TASK DIRECTIONS
Below are the entries to work from; restate word for word the portion that opens with the line containing "Ru 0.795 9.929 13.84" and closes with the line containing "Ru 3.623 9.015 7.618", keeping both.

----------

Relaxed surfaces of Ru5Si3 (Pbam)

Miller indices refer to the conventional cell with roughly a = 5.2 Å, b = 9.8 Å, c = 4.0 Å. A slab's termination, or an adsorbate's site, needn't be the most stable one. Unless it was free, the lattice is the bulk crystal's, which may come from another functional.

A (041) slab (50 Ru and 30 Si atoms), relaxed in r2SCAN:
80
Lattice="5.2343 0 0 0 18.8158 0 0 0 23.1637" pbc="T T F"
Ru 0.604 8.259 7.303
Ru 2.013 17.667 7.303
Ru 3.401 1.107 7.443
Si 1.919 3.531 7.375
Si 0.092 5.928 7.376
Ru 4.45 10.515 7.443
Si 0.698 12.939 7.375
Si 2.525 15.336 7.376
Ru 4.366 3.704 7.51
Ru 2.671 6.037 7.458
Ru 3.486 13.112 7.51
Ru 5.18 15.445 7.458
Ru 0.804 1.356 7.596
Si 3.064 8.471 7.565
Ru 1.813 10.764 7.596
Si 4.788 17.878 7.565
Ru 4.44 7.11 9.324
Ru 3.412 16.518 9.324
Si 1.883 0.146 9.434
Si 0.032 2.598 9.446
Ru 0.967 4.835 9.357
Si 0.734 9.554 9.434
Si 2.585 12.006 9.446
Ru 1.65 14.243 9.357
Ru 2.618 2.53 9.503
Si 3.42 4.922 9.503
Ru 5.233 11.938 9.503
Si 4.432 14.329 9.503
Ru 1.817 7.407 9.636
Ru 0.8 16.815 9.636
Ru 4.349 0.296 9.655
Ru 3.502 9.704 9.655
Ru 4.423 3.696 11.347
Ru 3.428 13.104 11.347
Si 0.648 6.105 11.435
Si 1.969 15.513 11.435
Ru 0.847 1.395 11.46
Ru 1.77 10.803 11.46
Ru 0 8.519 11.582
Si 2.617 8.519 11.582
Si 0 17.927 11.582
Ru 2.617 17.927 11.582
Si 3.266 1.526 11.729
Ru 3.464 6.235 11.704
Si 4.586 10.934 11.729
Ru 4.388 15.643 11.704
Ru 1.806 3.934 11.817
Ru 0.811 13.342 11.817
Ru 4.434 0.224 13.528
Ru 1.732 7.334 13.508
Ru 3.417 9.632 13.528
Ru 0.885 16.742 13.508
Si 0.803 2.709 13.661
Si 2.649 5.033 13.718
Ru 0.001 5.1 13.66
Si 4.501 7.485 13.73
Si 1.815 12.117 13.661
Si 5.202 14.441 13.718
Ru 2.616 14.508 13.66
Si 3.351 16.893 13.73
Ru 1.823 0.521 13.84
Ru 3.584 2.795 13.806
Ru 0.795 9.929 13.84
Ru 4.267 12.203 13.806
Ru 3.421 6.275 15.568
Si 2.17 8.568 15.598
Ru 4.431 15.683 15.568
Si 0.447 17.976 15.598
Ru 0.054 1.594 15.706
Ru 1.748 3.927 15.654
Ru 0.784 6.524 15.72
Ru 2.563 11.002 15.706
Ru 0.869 13.335 15.654
Ru 1.833 15.932 15.72
Si 2.709 1.703 15.788
Si 4.536 4.099 15.789
Si 5.143 11.111 15.788
Si 3.315 13.507 15.789
Ru 4.631 8.779 15.861
Ru 3.221 18.187 15.861

A (201) slab (50 Ru and 30 Si atoms), relaxed in r2SCAN:
80
Lattice="9.5905 0 0 0 9.7836 0 0 0 24.5771" pbc="T T F"
Si 3.133 6.563 7.236
Si 7.929 8.113 7.236
Ru 5.572 7.07 7.399
Ru 0.776 7.605 7.399
Ru 8.418 5.66 7.618
Ru 3.623 9.015 7.618
Si 6.247 4.917 8.052
Ru 1.428 4.974 8.057
Ru 6.223 9.702 8.057
Si 1.452 9.758 8.052
Ru 8.83 0.829 8.194
Ru 4.034 4.063 8.194
Si 4.323 1.618 8.421
Si 9.119 3.273 8.421
Ru 1.865 2.269 8.512
Ru 6.66 2.623 8.512
Ru 2.497 7.218 9.409
Ru 7.293 7.458 9.409
Si 0.096 6.286 9.563
Si 4.891 8.39 9.563
Ru 5.093 6.004 9.89
Ru 0.297 8.672 9.89
Si 2.902 4.979 10.098
Si 7.698 9.697 10.098
Ru 2.901 0.035 10.177
Ru 7.696 4.856 10.177
Ru 5.568 1.057 10.464
Ru 0.773 3.835 10.464
Si 0.857 1.349 10.627
Si 5.652 3.543 10.627
Ru 8.167 2.187 10.657
Ru 3.372 2.705 10.657
Ru 8.621 7.1 11.666
Ru 3.825 7.575 11.666
Ru 1.615 6.074 11.895
Si 6.419 6.087 11.926
Si 1.624 8.588 11.926
Ru 6.41 8.602 11.895
Si 4.285 0 12.289
Ru 9.08 0 12.289
Ru 4.285 4.892 12.289
Si 9.08 4.892 12.289
Ru 2.16 1.182 12.682
Si 6.947 1.195 12.651
Si 2.152 3.696 12.651
Ru 6.955 3.71 12.682
Ru 4.745 2.208 12.911
Ru 9.54 2.684 12.911
Ru 5.198 7.079 13.92
Ru 0.403 7.597 13.92
Si 2.918 6.241 13.95
Si 7.714 8.435 13.95
Ru 7.798 5.949 14.113
Ru 3.003 8.727 14.113
Ru 0.875 4.927 14.4
Ru 5.67 9.748 14.4
Si 0.873 0.087 14.479
Si 5.668 4.805 14.479
Ru 8.273 1.112 14.687
Ru 3.478 3.78 14.687
Si 3.68 1.394 15.014
Si 8.475 3.498 15.014
Ru 1.278 2.326 15.168
Ru 6.073 2.566 15.168
Ru 1.91 7.16 16.065
Ru 6.705 7.515 16.065
Si 9.042 6.51 16.156
Si 4.247 8.165 16.156
Ru 4.536 5.72 16.384
Ru 9.331 8.955 16.384
Si 7.119 0.025 16.525
Ru 2.348 0.082 16.52
Ru 7.143 4.81 16.52
Si 2.324 4.866 16.525
Ru 4.947 0.768 16.959
Ru 0.152 4.124 16.959
Ru 7.794 2.179 17.178
Ru 2.999 2.713 17.178
Si 0.642 1.671 17.341
Si 5.437 3.221 17.341

A (001) slab (30 Ru and 18 Si atoms), relaxed in r2SCAN with the first 16 atoms held:
48
Lattice="5.2343 0 0 0 9.7836 0 0 0 24.4651" pbc="T T F"
Ru 0 0 11.228
Si 2.617 0 11.228
Ru 3.444 2.22 11.228
Ru 0.826 2.672 11.228
Si 0 4.892 11.228
Ru 2.617 4.892 11.228
Ru 4.408 7.111 11.228
Ru 1.791 7.564 11.228
Ru 1.752 1.07 13.237
Si 4.553 1.334 13.237
Si 1.936 3.558 13.237
Ru 4.369 3.822 13.237
Ru 0.866 5.962 13.237
Si 3.299 6.226 13.237
Si 0.682 8.45 13.237
Ru 3.483 8.714 13.237
Si 2.617 0 7.093
Si 0 4.892 7.093
Ru 0 0 7.284
Ru 3.424 2.248 7.319
Ru 0.807 2.644 7.319
Ru 2.617 4.892 7.284
Ru 4.427 7.14 7.319
Ru 1.81 7.536 7.319
Ru 1.771 1.073 9.201
Si 4.559 1.299 9.244
Si 1.942 3.592 9.244
Ru 4.388 3.819 9.201
Ru 0.846 5.965 9.201
Si 3.292 6.191 9.244
Si 0.675 8.484 9.244
Ru 3.463 8.711 9.201
Ru 3.419 2.231 15.204
Ru 0.802 2.66 15.204
Ru 4.432 7.123 15.204
Ru 1.815 7.552 15.204
Ru 0 0 15.264
Si 2.617 0 15.33
Si 0 4.892 15.33
Ru 2.617 4.892 15.264
Si 4.37 1.163 17.209
Si 1.753 3.729 17.209
Si 3.481 6.054 17.209
Si 0.864 8.621 17.209
Ru 1.747 1.198 17.262
Ru 4.364 3.694 17.262
Ru 0.871 6.09 17.262
Ru 3.488 8.586 17.262

A (010) slab (20 Ru and 12 Si atoms), relaxed in r2SCAN with the first 16 atoms held:
32
Lattice="4.018 0 0 0 5.2343 0 0 0 32.9173" pbc="T T F"
Ru 2.009 1.752 12.102
Si 2.009 4.553 12.366
Ru 0 3.444 13.251
Ru 0 0.826 13.704
Si 2.009 1.936 14.59
Ru 2.009 4.369 14.854
Si 0 0 15.924
Ru 0 2.617 15.924
Ru 2.009 0.866 16.994
Si 2.009 3.299 17.258
Ru 0 4.408 18.143
Ru 0 1.791 18.596
Si 2.009 0.682 19.481
Ru 2.009 3.483 19.745
Ru 0 0 20.815
Si 0 2.617 20.815
Ru 2.009 0.302 7.554
Si 2.009 2.868 7.629
Ru 0 4.367 8.371
Ru 0 1.848 8.73
Si 2.009 0.832 9.829
Ru 2.009 3.513 9.983
Ru 0 5.227 10.947
Si 0 2.583 11.021
Ru 2.009 1.766 21.904
Si 2.009 4.597 22.26
Ru 0 3.429 23.044
Ru 0 0.795 23.47
Si 2.009 2.023 24.329
Ru 2.009 4.405 24.768
Ru 0 2.502 25.596
Si 0 5.179 25.685

A (110) slab (30 Ru and 18 Si atoms), relaxed in r2SCAN with the first 16 atoms held:
48
Lattice="4.018 0 0 0 11.0958 0 0 0 27.5069" pbc="T T F"
Si 2.009 0.245 11.825
Ru 2.009 8.717 12.016
Ru 0 2.137 12.524
Si 2.009 6.436 13.027
Si 2.009 3.441 13.084
Ru 0 4.938 13.056
Ru 0 10.486 13.056
Ru 0 7.74 13.587
Ru 2.009 1.16 14.095
Si 2.009 9.632 14.286
Ru 0 2.972 15.045
Ru 2.009 4.821 15.105
Si 0 0.625 15.363
Si 0 6.173 15.363
Ru 2.009 7.525 15.622
Ru 0 9.374 15.682
Si 2.009 8.927 7.402
Ru 2.009 6.529 7.567
Ru 0 10.718 7.903
Si 2.009 1.052 8.44
Ru 0 2.524 8.532
Si 2.009 4.084 8.456
Ru 0 8.115 8.589
Ru 0 5.3 8.913
Ru 2.009 9.933 9.541
Si 2.009 7.219 9.768
Ru 0 0.534 10.396
Ru 2.009 2.351 10.504
Si 0 3.721 10.747
Si 0 9.276 10.802
Ru 2.009 5.04 10.986
Ru 0 6.896 11.06
Si 2.009 2.717 16.457
Ru 2.009 0.044 16.603
Ru 0 4.589 17.175
Ru 0 1.811 17.603
Si 2.009 5.789 17.648
Ru 0 7.425 17.621
Si 2.009 8.905 17.692
Ru 0 10.222 18.209
Ru 2.009 3.422 18.803
Si 2.009 0.872 18.852
Ru 0 5.609 19.583
Ru 2.009 7.111 19.623
Si 0 3.226 19.887
Si 0 8.502 20.006
Ru 2.009 9.878 20.07
Ru 0 0.871 20.222

A (031) slab (50 Ru and 30 Si atoms), relaxed in r2SCAN with the first 29 atoms held:
80
Lattice="5.2343 0 0 0 15.5249 0 0 0 27.0587" pbc="T T F"
Si 0 15.488 11.443
Ru 2.617 15.488 11.443
Si 1.936 13.087 11.674
Ru 3.444 10.684 11.901
Ru 4.369 13.254 11.879
Ru 1.752 8.4 12.274
Ru 0.826 10.969 12.252
Si 4.553 8.566 12.479
Ru 0 6.166 12.71
Si 2.617 6.166 12.71
Si 0.682 3.765 12.94
Ru 3.483 3.931 13.145
Ru 4.408 1.362 13.167
Ru 1.791 1.647 13.518
Ru 0.866 14.602 13.54
Si 3.299 14.769 13.745
Si 0 12.368 13.976
Ru 2.617 12.368 13.976
Si 1.936 9.968 14.206
Ru 3.444 7.564 14.433
Ru 4.369 10.134 14.411
Ru 1.752 5.28 14.806
Ru 0.826 7.85 14.784
Si 4.553 5.446 15.011
Ru 0 3.046 15.242
Si 2.617 3.046 15.242
Si 0.682 0.645 15.472
Ru 3.483 0.812 15.677
Ru 4.408 13.767 15.699
Ru 2.047 14.795 7.421
Si 4.662 14.65 7.538
Si 2.548 12.461 7.648
Ru 0.056 12.378 7.698
Si 0.776 9.931 7.955
Ru 3.539 10.218 8.068
Ru 4.456 7.598 8.324
Ru 0.652 5.34 8.495
Ru 1.845 7.838 8.47
Si 3.106 5.562 8.728
Si 0.049 3.064 8.875
Ru 2.667 3.133 8.98
Ru 4.336 0.815 9.174
Si 1.871 0.753 9.254
Ru 3.462 13.719 9.467
Ru 0.83 14.084 9.706
Ru 1.722 11.523 9.761
Si 4.528 11.62 9.921
Si 2.628 9.325 10.139
Ru 0.009 9.256 10.186
Si 0.704 6.856 10.428
Ru 3.489 7.068 10.635
Ru 4.414 4.475 10.651
Ru 0.846 2.178 10.967
Ru 1.797 4.771 10.955
Si 3.288 2.376 11.23
Ru 0.861 11.457 16.043
Ru 1.789 14.068 16.089
Si 3.318 11.682 16.257
Si 5.228 9.192 16.537
Ru 2.62 9.275 16.496
Si 1.851 6.899 16.783
Ru 4.306 7.005 16.942
Ru 3.433 4.417 17.006
Ru 1.722 2.125 17.292
Ru 0.804 4.772 17.27
Si 4.486 2.304 17.479
Ru 5.23 15.456 17.805
Si 0.491 13.004 17.933
Si 2.671 15.437 17.879
Ru 4.449 10.668 18.211
Ru 3.315 13.168 18.215
Ru 1.834 10.982 18.343
Ru 0.905 8.39 18.625
Si 3.362 8.561 18.731
Ru 2.604 6.102 18.977
Si 5.169 6.238 19.073
Si 2.177 3.732 19.155
Ru 4.687 3.929 19.419
Ru 3.297 1.555 19.468
Ru 0.704 1.772 19.575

----------

TASK RESULT
Ru 0.795 9.929 13.84
Ru 4.267 12.203 13.806
Ru 3.421 6.275 15.568
Si 2.17 8.568 15.598
Ru 4.431 15.683 15.568
Si 0.447 17.976 15.598
Ru 0.054 1.594 15.706
Ru 1.748 3.927 15.654
Ru 0.784 6.524 15.72
Ru 2.563 11.002 15.706
Ru 0.869 13.335 15.654
Ru 1.833 15.932 15.72
Si 2.709 1.703 15.788
Si 4.536 4.099 15.789
Si 5.143 11.111 15.788
Si 3.315 13.507 15.789
Ru 4.631 8.779 15.861
Ru 3.221 18.187 15.861

A (201) slab (50 Ru and 30 Si atoms), relaxed in r2SCAN:
80
Lattice="9.5905 0 0 0 9.7836 0 0 0 24.5771" pbc="T T F"
Si 3.133 6.563 7.236
Si 7.929 8.113 7.236
Ru 5.572 7.07 7.399
Ru 0.776 7.605 7.399
Ru 8.418 5.66 7.618
Ru 3.623 9.015 7.618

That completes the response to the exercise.